EXERCISE BRIEF: Scan the entries that follow and copy out every line containing "local".
*** THE INPUT Section Begins ***
Within r²SCAN-L, ScTi2InC (space group P4/mmm) is found to have a D(E) averaged from about 0.4 eV below to about 0.4 eV above EF of 0.699 states/eV per atom.

HfMn5O6 (space group P-6) was studied in HSE (remark: not the ground state), where its D(E) averaged from about 0.4 eV below to about 0.4 eV above EF equals 0.097 states/eV per atom, its spin polarization near the Fermi level equals -70.60 %, its maximum local spin moment equals 4.462 μB and its E_mix (ref. HfO and MnO, both P-62m) equals -117.1 meV per atom.

A Cd(Cu) center (site 3 of 3) in Cu2C3S3 (space group P-1) (1 in 8) was studied in SCAN+rVV10 (remark: doubtful: the average over energy may be far from the value at the Fermi level itself, and can even change the other way), where its D(E) averaged from about 0.4 eV below to about 0.4 eV above EF equals 0.141 states/eV per atom.

A neutral Va(Zn) center in NiCu6Zn (space group P4/mmm) (32-atom cell) was studied in AM05, where its D(E) averaged from about 0.4 eV below to about 0.4 eV above EF equals 0.394 states/eV per atom.

A neutral Sb vacancy in Pt5SnSb (space group P4/mmm) (28-atom cell) was studied in HISS, where its D(E) averaged from about 0.4 eV below to about 0.4 eV above EF equals 0.248 states/eV per atom.

MgPt5P (space group P4/mmm) was studied in DFT-LDA, where its D(E) averaged from about 0.4 eV below to about 0.4 eV above EF equals 0.419 states/eV per atom.

Within HSE, Ni6AuCu2Sn3 (space group I4/mmm) is found to have a D(E) averaged from about 0.4 eV below to about 0.4 eV above EF of 0.370 states/eV per atom.

A neutral Va(C) center (site 2 of 3) in Hf4MoC5 (space group R-3m) (30-atom cell) was studied in HSE, where its D(E) averaged from about 0.4 eV below to about 0.4 eV above EF equals 0.225 states/eV per atom.

Within HSE, Ni5GaAs (space group P4/mmm) is found to have a D(E) averaged from about 0.4 eV below to about 0.4 eV above EF of 0.154 states/eV per atom.

Within HSE, Ag substituting for Pd in SrPdP (space group P213) (1 in 8) is found to have a D(E) averaged from about 0.4 eV below to about 0.4 eV above EF of 0.305 states/eV per atom.

L12 NbCo3 (space group Pm-3m) was studied in r²SCAN, where its D(E) averaged from about 0.4 eV below to about 0.4 eV above EF equals 0.835 states/eV per atom.

InGa (space group Cmmm) was studied in DFT-LDA, where its D(E) averaged from about 0.4 eV below to about 0.4 eV above EF equals 0.423 states/eV per atom.

Within PBEsol+D3, Sr2AgCu3Sb4 (space group C222) is found to have a D(E) averaged from about 0.4 eV below to about 0.4 eV above EF of 0.309 states/eV per atom.

Within r²SCAN+SOC, a Zn(Rh) center (12-fold site) in Rh2Al5 (space group P63/mmc) (1 in 8) is found to have a D(E) averaged from about 0.4 eV below to about 0.4 eV above EF of 0.242 states/eV per atom.

A Ga(Pt) center in L12-ordered CoPt3 (16.7% Ga) was studied in WC, where its D(E) averaged from about 0.4 eV below to about 0.4 eV above EF equals 1.193 states/eV per atom, its spin polarization near the Fermi level equals -48.91 %, its net spin magnetisation per cell equals 4.329 μB and its maximum local spin moment equals 1.670 μB.

Within GGA-PBEsol, a Mg(Ti) center (6-fold site) in titanium aluminum carbide 312 (Ti3AlC2) (space group P63/mmc) (1 in 24) is found to have a D(E) averaged from about 0.4 eV below to about 0.4 eV above EF of 0.317 states/eV per atom.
*** THE INPUT Section Ends ***
YOUR RESPONSE:
HfMn5O6 (space group P-6) was studied in HSE (remark: not the ground state), where its D(E) averaged from about 0.4 eV below to about 0.4 eV above EF equals 0.097 states/eV per atom, its spin polarization near the Fermi level equals -70.60 %, its maximum local spin moment equals 4.462 μB and its E_mix (ref. HfO and MnO, both P-62m) equals -117.1 meV per atom.
A Ga(Pt) center in L12-ordered CoPt3 (16.7% Ga) was studied in WC, where its D(E) averaged from about 0.4 eV below to about 0.4 eV above EF equals 1.193 states/eV per atom, its spin polarization near the Fermi level equals -48.91 %, its net spin magnetisation per cell equals 4.329 μB and its maximum local spin moment equals 1.670 μB.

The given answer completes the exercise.